If "even" shows up in a line of the material, return that line.

=== Begin Enclosure ===

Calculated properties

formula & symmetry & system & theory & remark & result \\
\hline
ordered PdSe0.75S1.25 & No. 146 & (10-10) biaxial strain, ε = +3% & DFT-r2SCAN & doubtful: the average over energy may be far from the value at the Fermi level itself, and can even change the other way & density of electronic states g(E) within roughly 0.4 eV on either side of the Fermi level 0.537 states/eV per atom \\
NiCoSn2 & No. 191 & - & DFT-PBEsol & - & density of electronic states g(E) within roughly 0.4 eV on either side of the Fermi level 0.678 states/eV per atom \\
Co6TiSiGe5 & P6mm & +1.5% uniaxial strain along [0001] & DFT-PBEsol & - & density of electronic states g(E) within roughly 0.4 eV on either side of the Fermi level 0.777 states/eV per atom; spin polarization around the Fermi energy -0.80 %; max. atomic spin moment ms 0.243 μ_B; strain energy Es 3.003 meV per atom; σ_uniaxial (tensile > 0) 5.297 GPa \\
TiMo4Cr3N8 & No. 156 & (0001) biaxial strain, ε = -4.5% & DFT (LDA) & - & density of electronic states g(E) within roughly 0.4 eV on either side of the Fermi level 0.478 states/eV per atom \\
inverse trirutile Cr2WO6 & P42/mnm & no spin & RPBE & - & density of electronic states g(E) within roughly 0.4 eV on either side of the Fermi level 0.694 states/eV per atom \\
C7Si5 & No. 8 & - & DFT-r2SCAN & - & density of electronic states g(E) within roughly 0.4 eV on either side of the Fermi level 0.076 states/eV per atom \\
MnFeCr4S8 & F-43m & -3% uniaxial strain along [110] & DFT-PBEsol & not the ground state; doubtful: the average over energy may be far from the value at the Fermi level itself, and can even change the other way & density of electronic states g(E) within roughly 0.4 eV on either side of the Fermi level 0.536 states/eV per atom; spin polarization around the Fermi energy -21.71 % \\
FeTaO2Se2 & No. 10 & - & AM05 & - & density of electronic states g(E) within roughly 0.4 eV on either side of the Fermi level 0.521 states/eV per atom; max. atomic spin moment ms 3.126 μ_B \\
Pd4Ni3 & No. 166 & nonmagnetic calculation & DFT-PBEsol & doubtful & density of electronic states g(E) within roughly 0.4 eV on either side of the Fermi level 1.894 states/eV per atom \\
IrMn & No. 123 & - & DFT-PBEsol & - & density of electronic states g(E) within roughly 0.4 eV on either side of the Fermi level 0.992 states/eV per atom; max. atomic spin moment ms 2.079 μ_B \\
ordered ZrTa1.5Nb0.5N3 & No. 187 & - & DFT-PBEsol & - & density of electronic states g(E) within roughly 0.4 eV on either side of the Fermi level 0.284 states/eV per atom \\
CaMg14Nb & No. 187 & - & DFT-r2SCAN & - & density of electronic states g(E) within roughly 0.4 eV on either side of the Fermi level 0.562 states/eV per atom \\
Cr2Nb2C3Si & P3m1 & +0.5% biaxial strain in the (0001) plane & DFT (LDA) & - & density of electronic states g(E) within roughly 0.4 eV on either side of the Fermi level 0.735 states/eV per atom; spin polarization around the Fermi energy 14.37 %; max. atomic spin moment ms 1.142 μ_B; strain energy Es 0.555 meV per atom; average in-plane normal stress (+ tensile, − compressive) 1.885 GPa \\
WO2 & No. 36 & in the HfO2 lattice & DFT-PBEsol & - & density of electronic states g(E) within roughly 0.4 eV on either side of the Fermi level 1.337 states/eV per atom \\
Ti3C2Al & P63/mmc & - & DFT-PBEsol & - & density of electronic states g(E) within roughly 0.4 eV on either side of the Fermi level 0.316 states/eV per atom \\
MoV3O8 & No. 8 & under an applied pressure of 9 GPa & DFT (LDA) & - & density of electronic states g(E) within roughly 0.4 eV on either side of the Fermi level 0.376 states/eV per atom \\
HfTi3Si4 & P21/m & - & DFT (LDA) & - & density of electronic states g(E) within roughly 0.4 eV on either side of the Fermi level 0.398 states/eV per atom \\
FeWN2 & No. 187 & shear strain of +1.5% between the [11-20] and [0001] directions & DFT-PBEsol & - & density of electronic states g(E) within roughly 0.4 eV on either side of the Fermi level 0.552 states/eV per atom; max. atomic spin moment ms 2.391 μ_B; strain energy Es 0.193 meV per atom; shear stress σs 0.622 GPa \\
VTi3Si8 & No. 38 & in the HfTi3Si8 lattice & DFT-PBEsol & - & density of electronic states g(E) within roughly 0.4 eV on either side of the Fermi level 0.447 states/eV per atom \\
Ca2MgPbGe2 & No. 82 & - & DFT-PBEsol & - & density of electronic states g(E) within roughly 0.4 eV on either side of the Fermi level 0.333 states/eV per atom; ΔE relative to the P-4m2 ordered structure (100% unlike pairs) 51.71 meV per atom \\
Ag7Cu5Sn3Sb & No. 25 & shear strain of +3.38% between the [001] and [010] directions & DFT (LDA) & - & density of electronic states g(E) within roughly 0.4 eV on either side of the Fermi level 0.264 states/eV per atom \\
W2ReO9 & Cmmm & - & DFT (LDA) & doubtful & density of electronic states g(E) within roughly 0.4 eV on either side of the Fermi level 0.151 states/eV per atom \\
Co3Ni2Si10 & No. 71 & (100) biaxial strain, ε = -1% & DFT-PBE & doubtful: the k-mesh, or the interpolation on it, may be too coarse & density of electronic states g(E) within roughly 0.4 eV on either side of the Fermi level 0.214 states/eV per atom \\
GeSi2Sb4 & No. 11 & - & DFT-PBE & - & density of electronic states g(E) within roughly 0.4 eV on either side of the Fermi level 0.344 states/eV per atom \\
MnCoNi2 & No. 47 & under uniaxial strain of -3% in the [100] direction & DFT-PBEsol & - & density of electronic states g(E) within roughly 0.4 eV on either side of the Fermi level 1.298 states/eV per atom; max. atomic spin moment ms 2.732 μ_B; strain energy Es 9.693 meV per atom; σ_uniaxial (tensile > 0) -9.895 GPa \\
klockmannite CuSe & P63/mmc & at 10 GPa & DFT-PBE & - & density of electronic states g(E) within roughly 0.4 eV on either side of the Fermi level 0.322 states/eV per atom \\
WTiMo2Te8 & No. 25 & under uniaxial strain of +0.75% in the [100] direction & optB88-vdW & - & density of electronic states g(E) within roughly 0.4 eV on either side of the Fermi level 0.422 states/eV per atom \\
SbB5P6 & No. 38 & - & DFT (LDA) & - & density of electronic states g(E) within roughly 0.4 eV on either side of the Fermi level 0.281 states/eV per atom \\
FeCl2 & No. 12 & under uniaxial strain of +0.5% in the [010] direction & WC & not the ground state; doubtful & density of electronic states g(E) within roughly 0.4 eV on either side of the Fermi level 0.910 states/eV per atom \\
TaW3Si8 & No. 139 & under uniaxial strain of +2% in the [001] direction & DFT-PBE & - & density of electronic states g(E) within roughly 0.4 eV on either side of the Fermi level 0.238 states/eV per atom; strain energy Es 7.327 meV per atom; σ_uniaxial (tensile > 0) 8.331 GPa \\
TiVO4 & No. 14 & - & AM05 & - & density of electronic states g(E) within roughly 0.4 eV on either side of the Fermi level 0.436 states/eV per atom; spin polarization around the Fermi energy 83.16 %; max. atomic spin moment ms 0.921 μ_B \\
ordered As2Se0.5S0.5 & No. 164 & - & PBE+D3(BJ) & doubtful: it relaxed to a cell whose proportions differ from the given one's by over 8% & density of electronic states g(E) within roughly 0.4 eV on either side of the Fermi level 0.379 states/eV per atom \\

=== End Enclosure ===

▶ [Finished exercise]:
ordered PdSe0.75S1.25 & No. 146 & (10-10) biaxial strain, ε = +3% & DFT-r2SCAN & doubtful: the average over energy may be far from the value at the Fermi level itself, and can even change the other way & density of electronic states g(E) within roughly 0.4 eV on either side of the Fermi level 0.537 states/eV per atom \\
MnFeCr4S8 & F-43m & -3% uniaxial strain along [110] & DFT-PBEsol & not the ground state; doubtful: the average over energy may be far from the value at the Fermi level itself, and can even change the other way & density of electronic states g(E) within roughly 0.4 eV on either side of the Fermi level 0.536 states/eV per atom; spin polarization around the Fermi energy -21.71 % \\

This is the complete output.